What you should do: The whole listing needs to be returned exactly as it appears.
+---+
DFT results

## Ba₂ZrTiO₆ (P4/mmm, No. 123)
GW (G₀W₀@PBE) results
theoretical lowest direct bandgap: 3.695 eV

## Tl₃AsS₃ (R3m, No. 160), ε_biax = +2% in the (112̄0) plane
GW (G₀W₀@PBE) results
theoretical lowest direct bandgap: 1.459 eV

## PbHgSe2 (R-3m)
PET-MAD-S 1.6 (machine-learned potential) results
elastic tensor component C11: 71.89 GPa
elastic tensor component C12: 52.27 GPa
elastic tensor component C13: 41.15 GPa
elastic tensor component C33: 80.23 GPa
elastic tensor component C44: 6.13 GPa

## Ta₂O₅ (Pmmn, No. 59), ε_biax = +3% in the (100) plane
DFT-PBEsol results
directional harmonic mean hole mass ⟨1/m_h*⟩⁻¹: 2.584 mₑ
ΔE vs. the undeformed cell: 25.77 meV/atom
mean biaxial stress (tension positive): 9.317 GPa

## rock-salt CdTe
DFT-r2SCAN results
remark: doubtful
density of electronic states g(E) within roughly 0.4 eV on either side of the Fermi level: 0.283 states/eV per atom

## In₃GaAl₂N₆ (Cm, No. 8)
DFT-PBE results
min. Al–1NN distance: 1.889 angstrom
distance from Al to its farthest first-shell neighbor: 1.967 angstrom

## MoSeTe, sheet
DFT-r2SCAN results
remark: doubtful: it includes the strain energy of another functional's geometry
formation energy: -0.42 eV atom⁻¹

## HfSnS₂Se₂ (Cm, No. 8), ε_biax = +2.4% in the (001) plane
MACE-MPA-0 (machine-learned potential) results
volume: 26.8 Å^3/atom

## GeSi₂N₄ (I4̄2d, No. 122)
DFT (LDA) results
theoretical E_g: 3.09 eV

## HfZr₃N₄ (P6̄m2, No. 187)
DFT-PBEsol results
a-axis length: 3.154 angstrom
lattice parameter c: 10.85 angstrom
density: 9.027 g/cm³
average nearest-neighbor distance: 2.265 angstrom
min. Hf–1NN distance: 2.254 angstrom
distance from Hf to its farthest first-shell neighbor: 2.254 angstrom

## SnSi₄C₅ (I4̄m2, No. 119)
DFT-PBE results
remark: doubtful
directional harmonic mean hole mass ⟨1/m_h*⟩⁻¹: 0.531 mₑ

## Ge5STe4 (Cm)
DFT-PBE results
volume: 26.8 Å^3/atom

## PtPdAu2 (P2/m), +0.75% uniaxial strain along [100]
PET-MAD-S 1.6 (machine-learned potential) results
volume: 16.3 Å^3/atom

## Cs₂LiInI₆ (P4/mmm, No. 123)
revPBE+D3(BJ) results
remark: doubtful
density of electronic states g(E) within roughly 0.2 eV on either side of the Fermi level: 0.236 states/eV per atom

## LaCuSTe (P2₁/c, No. 14)
PBE+D3 results
conduction-band effective mass: 0.27 mₑ

## Fe (I4/mmm, No. 139), (110) plane strained biaxially by -3.6%, remaining dimensions unchanged
DFT-PBEsol results
theoretical E_g: 0.00 eV
measured: unstrained Fe (phase not stated): band gap = 0 eV (a metal, no gap)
+---+
Result of the task:
DFT results

## Ba₂ZrTiO₆ (P4/mmm, No. 123)
GW (G₀W₀@PBE) results
theoretical lowest direct bandgap: 3.695 eV

## Tl₃AsS₃ (R3m, No. 160), ε_biax = +2% in the (112̄0) plane
GW (G₀W₀@PBE) results
theoretical lowest direct bandgap: 1.459 eV

## PbHgSe2 (R-3m)
PET-MAD-S 1.6 (machine-learned potential) results
elastic tensor component C11: 71.89 GPa
elastic tensor component C12: 52.27 GPa
elastic tensor component C13: 41.15 GPa
elastic tensor component C33: 80.23 GPa
elastic tensor component C44: 6.13 GPa

## Ta₂O₅ (Pmmn, No. 59), ε_biax = +3% in the (100) plane
DFT-PBEsol results
directional harmonic mean hole mass ⟨1/m_h*⟩⁻¹: 2.584 mₑ
ΔE vs. the undeformed cell: 25.77 meV/atom
mean biaxial stress (tension positive): 9.317 GPa

## rock-salt CdTe
DFT-r2SCAN results
remark: doubtful
density of electronic states g(E) within roughly 0.4 eV on either side of the Fermi level: 0.283 states/eV per atom

## In₃GaAl₂N₆ (Cm, No. 8)
DFT-PBE results
min. Al–1NN distance: 1.889 angstrom
distance from Al to its farthest first-shell neighbor: 1.967 angstrom

## MoSeTe, sheet
DFT-r2SCAN results
remark: doubtful: it includes the strain energy of another functional's geometry
formation energy: -0.42 eV atom⁻¹

## HfSnS₂Se₂ (Cm, No. 8), ε_biax = +2.4% in the (001) plane
MACE-MPA-0 (machine-learned potential) results
volume: 26.8 Å^3/atom

## GeSi₂N₄ (I4̄2d, No. 122)
DFT (LDA) results
theoretical E_g: 3.09 eV

## HfZr₃N₄ (P6̄m2, No. 187)
DFT-PBEsol results
a-axis length: 3.154 angstrom
lattice parameter c: 10.85 angstrom
density: 9.027 g/cm³
average nearest-neighbor distance: 2.265 angstrom
min. Hf–1NN distance: 2.254 angstrom
distance from Hf to its farthest first-shell neighbor: 2.254 angstrom

## SnSi₄C₅ (I4̄m2, No. 119)
DFT-PBE results
remark: doubtful
directional harmonic mean hole mass ⟨1/m_h*⟩⁻¹: 0.531 mₑ

## Ge5STe4 (Cm)
DFT-PBE results
volume: 26.8 Å^3/atom

## PtPdAu2 (P2/m), +0.75% uniaxial strain along [100]
PET-MAD-S 1.6 (machine-learned potential) results
volume: 16.3 Å^3/atom

## Cs₂LiInI₆ (P4/mmm, No. 123)
revPBE+D3(BJ) results
remark: doubtful
density of electronic states g(E) within roughly 0.2 eV on either side of the Fermi level: 0.236 states/eV per atom

## LaCuSTe (P2₁/c, No. 14)
PBE+D3 results
conduction-band effective mass: 0.27 mₑ

## Fe (I4/mmm, No. 139), (110) plane strained biaxially by -3.6%, remaining dimensions unchanged
DFT-PBEsol results
theoretical E_g: 0.00 eV
measured: unstrained Fe (phase not stated): band gap = 0 eV (a metal, no gap)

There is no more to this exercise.